### Problem details
Copy the data exactly.

### Dataset excerpts
| compound | symmetry | system | method | remark | result |
|---|---|---|---|---|---|
| 1L-PdSe2 contacted by RhTe2 | - | - | ML-r2SCAN+rVV10 | - | ideal work of separation (unrelaxed) 0.3 J/m2 |
| junction between Sn and In0.375Al0.5Ga0.125As0.875P0.125 on a (001) GaAs substrate | - | - | ML-HSE06 with spin–orbit coupling | this method failed a lab check | valence band step from In0.375Al0.5Ga0.125As0.875P0.125 to Sn 0.9 eV |
| Mg2MoO4 (001) surface | Pbca | - | ML-r²SCAN | - | surface energy 1.2 J/m2 |
| ErSb/β-Ga2O3(001) interface | - | - | ML-r2SCAN with HSE06 band edges | this method failed a lab check; 4f levels left out | n-type Schottky barrier 0.0 eV |
| CoSi2/BAs(110) interface | - | - | ML-r²SCAN | - | interfacial energy per unit area (γ_int) 1.7 J/m2 |
| Ba3HfF10 | Cmcm | Al substituting for Hf | ML-r2SCAN with HSE06 band edges | further charges may be stable | (0/-) level relative to the valence band maximum 3.3 eV |
| Zn3GaAlSe6 | R3 | Ni substituting for Ga | ML-r2SCAN with HSE06 band edges | further charges may be stable | (0/-) level relative to the valence band maximum 0.9 eV |
| CaMn2AsN (111) surface | Cmcm | - | ML-r2SCAN+rVV10 | - | ionization potential 3.8 eV |
| MnO2(110) (P4_2/mnm)/InP(100) (F-43m), lattice match 2 | - | - | ML-r2SCAN+rVV10 with HSE06 band edges | - | valence band step from InP to MnO2 -0.9 eV |
| Pb2AsS | R-3m | - | ML-r2SCAN+rVV10, from the Fermi surface | - | average plasma frequency 5.0 eV |
| ZrC glass (atomic ratio Zr:C = 58:42, ρ = 1.337 g/cm³) | - | - | ML-r2SCAN+rVV10 | a learned potential made the glass | energy of formation -0.3 eV/atom |
| MgY/AlSb(110) interface | - | - | ML-r2SCAN with HSE06 band edges | this method failed a lab check | n-type Schottky barrier 0.7 eV |
| Si2GeSb2Se4 | C2/c | interstitial Sb | ML-HSE06 | further charges may be stable | (+/0) level relative to the valence band maximum 0.7 eV |
| GeSiAsTeSe glass (atomic ratio Ge:Si:As:Te:Se = 40:9:11:5:35) | - | - | ML-r2SCAN+D3 | a learned potential made the glass | predicted gap without tail states 1.3 eV |
| film of PtSi(100) (Pnma) on BaSb2O6(11-20) (P-31m) | - | - | ML-r2SCAN+rVV10 | this method failed a lab check | separation work 2.3 J/m2 |
| (C2H7ON4)(C2N3) | C2/c | - | ML-r2SCAN+rVV10 | - | modulus of rigidity (G) 9 GPa |
| Zr6C5As2 (0001) surface | R-3m | - | ML-r²SCAN | - | WF 5.7 eV |
| LaSc3VRh5 | P4/mmm | - | ML-r²SCAN | - | unscreened plasma frequency 3.3 eV |
| CoZn13/GaN(000-1) interface | - | - | ML-r2SCAN with HSE06 band edges | this method failed a lab check | n-type Schottky barrier 1.6 eV |
| Cs2CuVS4 | Fddd | one copper and one vanadium atom with their lattice sites swapped, charge: 0 | ML-r2SCAN+rVV10 | - | formation energy of a close antisite pair 2.5 eV |
| Na3HPo | Pnma | - | ML-r²SCAN | - | κL (avg., isotopically pure, 300 K, r2SCAN-BTE) 0.8 W m⁻¹ K⁻¹ |
| V2Pt3Al | Cmmm | - | ML-r²SCAN | - | enthalpy of formation -0.8 eV/atom |
| Sc3Ag3As4 | I-43d | - | ML-r²SCAN | - | effective mass (holes) 0.9 mₑ |
| La2MnGaO6 | P2_1/c | - | ML-r2SCAN+U | - | predicted Eg 1.0 eV |
| Mn3Pd | Pmmm | - | ML-r²SCAN | - | unscreened plasma frequency 3.7 eV |
| Ag2Al2Se3S | C2 | - | ML-r2SCAN+rVV10, without spin-orbit coupling, over all directions | - | me* 0.21 mₑ |
| a-N0.8Ti0.2O1.6/1L-MoSe2 stack | - | - | ML-r2SCAN with hybrid band edges | a learned potential made the glass; this method failed a lab check | conduction band offset (N0.8Ti0.2O1.6 relative to MoSe2) 0.4 eV |
| Ag4SnGeAu2 | Pmmn | - | ML-r²SCAN | - | enthalpy of formation 0.0 eV/atom |
| Cd2ZnTe2Se | Imm2 | - | ML-r²SCAN | - | predicted Eg 1.2 eV |
| C7H5V3O6 | P2_1/c | - | ML-r2SCAN+rVV10 | - | effective mass (holes) 8 mₑ |
| Li5PSe4F2 | Amm2 | - | ML-r²SCAN | - | effective mass (holes) 1.0 mₑ |
| Li(110) bonded to YF3(010) (β-YF3 structure) | - | - | ML-r2SCAN+rVV10 | this method failed a lab check | ideal work of separation (W_sep) 0.5 J/m2 |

### Result of the task
| compound | symmetry | system | method | remark | result |
|---|---|---|---|---|---|
| 1L-PdSe2 contacted by RhTe2 | - | - | ML-r2SCAN+rVV10 | - | ideal work of separation (unrelaxed) 0.3 J/m2 |
| junction between Sn and In0.375Al0.5Ga0.125As0.875P0.125 on a (001) GaAs substrate | - | - | ML-HSE06 with spin–orbit coupling | this method failed a lab check | valence band step from In0.375Al0.5Ga0.125As0.875P0.125 to Sn 0.9 eV |
| Mg2MoO4 (001) surface | Pbca | - | ML-r²SCAN | - | surface energy 1.2 J/m2 |
| ErSb/β-Ga2O3(001) interface | - | - | ML-r2SCAN with HSE06 band edges | this method failed a lab check; 4f levels left out | n-type Schottky barrier 0.0 eV |
| CoSi2/BAs(110) interface | - | - | ML-r²SCAN | - | interfacial energy per unit area (γ_int) 1.7 J/m2 |
| Ba3HfF10 | Cmcm | Al substituting for Hf | ML-r2SCAN with HSE06 band edges | further charges may be stable | (0/-) level relative to the valence band maximum 3.3 eV |
| Zn3GaAlSe6 | R3 | Ni substituting for Ga | ML-r2SCAN with HSE06 band edges | further charges may be stable | (0/-) level relative to the valence band maximum 0.9 eV |
| CaMn2AsN (111) surface | Cmcm | - | ML-r2SCAN+rVV10 | - | ionization potential 3.8 eV |
| MnO2(110) (P4_2/mnm)/InP(100) (F-43m), lattice match 2 | - | - | ML-r2SCAN+rVV10 with HSE06 band edges | - | valence band step from InP to MnO2 -0.9 eV |
| Pb2AsS | R-3m | - | ML-r2SCAN+rVV10, from the Fermi surface | - | average plasma frequency 5.0 eV |
| ZrC glass (atomic ratio Zr:C = 58:42, ρ = 1.337 g/cm³) | - | - | ML-r2SCAN+rVV10 | a learned potential made the glass | energy of formation -0.3 eV/atom |
| MgY/AlSb(110) interface | - | - | ML-r2SCAN with HSE06 band edges | this method failed a lab check | n-type Schottky barrier 0.7 eV |
| Si2GeSb2Se4 | C2/c | interstitial Sb | ML-HSE06 | further charges may be stable | (+/0) level relative to the valence band maximum 0.7 eV |
| GeSiAsTeSe glass (atomic ratio Ge:Si:As:Te:Se = 40:9:11:5:35) | - | - | ML-r2SCAN+D3 | a learned potential made the glass | predicted gap without tail states 1.3 eV |
| film of PtSi(100) (Pnma) on BaSb2O6(11-20) (P-31m) | - | - | ML-r2SCAN+rVV10 | this method failed a lab check | separation work 2.3 J/m2 |
| (C2H7ON4)(C2N3) | C2/c | - | ML-r2SCAN+rVV10 | - | modulus of rigidity (G) 9 GPa |
| Zr6C5As2 (0001) surface | R-3m | - | ML-r²SCAN | - | WF 5.7 eV |
| LaSc3VRh5 | P4/mmm | - | ML-r²SCAN | - | unscreened plasma frequency 3.3 eV |
| CoZn13/GaN(000-1) interface | - | - | ML-r2SCAN with HSE06 band edges | this method failed a lab check | n-type Schottky barrier 1.6 eV |
| Cs2CuVS4 | Fddd | one copper and one vanadium atom with their lattice sites swapped, charge: 0 | ML-r2SCAN+rVV10 | - | formation energy of a close antisite pair 2.5 eV |
| Na3HPo | Pnma | - | ML-r²SCAN | - | κL (avg., isotopically pure, 300 K, r2SCAN-BTE) 0.8 W m⁻¹ K⁻¹ |
| V2Pt3Al | Cmmm | - | ML-r²SCAN | - | enthalpy of formation -0.8 eV/atom |
| Sc3Ag3As4 | I-43d | - | ML-r²SCAN | - | effective mass (holes) 0.9 mₑ |
| La2MnGaO6 | P2_1/c | - | ML-r2SCAN+U | - | predicted Eg 1.0 eV |
| Mn3Pd | Pmmm | - | ML-r²SCAN | - | unscreened plasma frequency 3.7 eV |
| Ag2Al2Se3S | C2 | - | ML-r2SCAN+rVV10, without spin-orbit coupling, over all directions | - | me* 0.21 mₑ |
| a-N0.8Ti0.2O1.6/1L-MoSe2 stack | - | - | ML-r2SCAN with hybrid band edges | a learned potential made the glass; this method failed a lab check | conduction band offset (N0.8Ti0.2O1.6 relative to MoSe2) 0.4 eV |
| Ag4SnGeAu2 | Pmmn | - | ML-r²SCAN | - | enthalpy of formation 0.0 eV/atom |
| Cd2ZnTe2Se | Imm2 | - | ML-r²SCAN | - | predicted Eg 1.2 eV |
| C7H5V3O6 | P2_1/c | - | ML-r2SCAN+rVV10 | - | effective mass (holes) 8 mₑ |
| Li5PSe4F2 | Amm2 | - | ML-r²SCAN | - | effective mass (holes) 1.0 mₑ |
| Li(110) bonded to YF3(010) (β-YF3 structure) | - | - | ML-r2SCAN+rVV10 | this method failed a lab check | ideal work of separation (W_sep) 0.5 J/m2 |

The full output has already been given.